• _Problem to solve_: Set down exactly the lines below, starting at the one that contains "- CoPt6Zn (P4/mmm, #123): r²SCAN" and ending at the one that contains "- C7H8N6O2S (P-1, #2): r2SCAN+rVV10", with both of those lines included and nothing else.

• _Input data_:

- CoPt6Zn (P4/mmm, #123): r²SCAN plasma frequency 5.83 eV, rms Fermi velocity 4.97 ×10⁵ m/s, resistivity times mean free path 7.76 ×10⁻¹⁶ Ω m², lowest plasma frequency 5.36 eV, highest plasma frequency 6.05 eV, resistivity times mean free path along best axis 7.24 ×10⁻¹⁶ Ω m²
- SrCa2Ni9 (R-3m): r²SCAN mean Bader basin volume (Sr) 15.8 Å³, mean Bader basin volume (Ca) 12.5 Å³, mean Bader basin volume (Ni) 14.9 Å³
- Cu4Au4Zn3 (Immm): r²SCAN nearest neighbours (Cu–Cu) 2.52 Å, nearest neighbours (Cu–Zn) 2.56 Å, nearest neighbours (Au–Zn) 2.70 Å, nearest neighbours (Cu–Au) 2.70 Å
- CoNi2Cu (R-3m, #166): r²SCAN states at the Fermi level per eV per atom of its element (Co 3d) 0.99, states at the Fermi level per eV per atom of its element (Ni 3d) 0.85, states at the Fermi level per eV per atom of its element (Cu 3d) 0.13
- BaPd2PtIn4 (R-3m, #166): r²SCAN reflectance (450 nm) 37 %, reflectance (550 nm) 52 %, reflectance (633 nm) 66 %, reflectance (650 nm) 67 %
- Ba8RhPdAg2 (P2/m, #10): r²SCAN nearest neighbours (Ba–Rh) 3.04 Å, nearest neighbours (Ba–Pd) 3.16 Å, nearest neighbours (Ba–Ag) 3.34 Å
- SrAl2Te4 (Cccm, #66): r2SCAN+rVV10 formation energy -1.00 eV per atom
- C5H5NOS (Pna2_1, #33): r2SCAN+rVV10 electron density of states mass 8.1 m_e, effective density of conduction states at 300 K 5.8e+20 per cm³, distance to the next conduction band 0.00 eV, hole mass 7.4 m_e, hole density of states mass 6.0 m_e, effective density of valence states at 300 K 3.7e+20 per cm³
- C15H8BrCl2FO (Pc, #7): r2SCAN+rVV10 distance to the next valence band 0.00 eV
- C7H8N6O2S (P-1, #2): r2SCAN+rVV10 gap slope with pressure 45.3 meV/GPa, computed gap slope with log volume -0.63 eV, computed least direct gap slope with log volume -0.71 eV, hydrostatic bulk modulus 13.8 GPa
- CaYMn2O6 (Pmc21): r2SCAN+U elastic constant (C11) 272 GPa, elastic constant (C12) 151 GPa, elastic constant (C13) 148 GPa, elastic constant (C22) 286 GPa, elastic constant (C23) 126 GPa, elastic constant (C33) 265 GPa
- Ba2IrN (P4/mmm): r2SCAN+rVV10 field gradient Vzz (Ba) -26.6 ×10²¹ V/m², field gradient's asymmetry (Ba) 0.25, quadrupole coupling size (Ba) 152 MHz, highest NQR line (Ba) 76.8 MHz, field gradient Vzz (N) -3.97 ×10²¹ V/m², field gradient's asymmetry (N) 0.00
* * *
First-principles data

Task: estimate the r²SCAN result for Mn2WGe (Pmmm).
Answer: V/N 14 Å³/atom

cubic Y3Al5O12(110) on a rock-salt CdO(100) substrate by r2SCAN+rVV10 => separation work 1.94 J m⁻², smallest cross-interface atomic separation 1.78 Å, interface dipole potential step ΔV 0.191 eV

• _Task response_:
- CoPt6Zn (P4/mmm, #123): r²SCAN plasma frequency 5.83 eV, rms Fermi velocity 4.97 ×10⁵ m/s, resistivity times mean free path 7.76 ×10⁻¹⁶ Ω m², lowest plasma frequency 5.36 eV, highest plasma frequency 6.05 eV, resistivity times mean free path along best axis 7.24 ×10⁻¹⁶ Ω m²
- SrCa2Ni9 (R-3m): r²SCAN mean Bader basin volume (Sr) 15.8 Å³, mean Bader basin volume (Ca) 12.5 Å³, mean Bader basin volume (Ni) 14.9 Å³
- Cu4Au4Zn3 (Immm): r²SCAN nearest neighbours (Cu–Cu) 2.52 Å, nearest neighbours (Cu–Zn) 2.56 Å, nearest neighbours (Au–Zn) 2.70 Å, nearest neighbours (Cu–Au) 2.70 Å
- CoNi2Cu (R-3m, #166): r²SCAN states at the Fermi level per eV per atom of its element (Co 3d) 0.99, states at the Fermi level per eV per atom of its element (Ni 3d) 0.85, states at the Fermi level per eV per atom of its element (Cu 3d) 0.13
- BaPd2PtIn4 (R-3m, #166): r²SCAN reflectance (450 nm) 37 %, reflectance (550 nm) 52 %, reflectance (633 nm) 66 %, reflectance (650 nm) 67 %
- Ba8RhPdAg2 (P2/m, #10): r²SCAN nearest neighbours (Ba–Rh) 3.04 Å, nearest neighbours (Ba–Pd) 3.16 Å, nearest neighbours (Ba–Ag) 3.34 Å
- SrAl2Te4 (Cccm, #66): r2SCAN+rVV10 formation energy -1.00 eV per atom
- C5H5NOS (Pna2_1, #33): r2SCAN+rVV10 electron density of states mass 8.1 m_e, effective density of conduction states at 300 K 5.8e+20 per cm³, distance to the next conduction band 0.00 eV, hole mass 7.4 m_e, hole density of states mass 6.0 m_e, effective density of valence states at 300 K 3.7e+20 per cm³
- C15H8BrCl2FO (Pc, #7): r2SCAN+rVV10 distance to the next valence band 0.00 eV
- C7H8N6O2S (P-1, #2): r2SCAN+rVV10 gap slope with pressure 45.3 meV/GPa, computed gap slope with log volume -0.63 eV, computed least direct gap slope with log volume -0.71 eV, hydrostatic bulk modulus 13.8 GPa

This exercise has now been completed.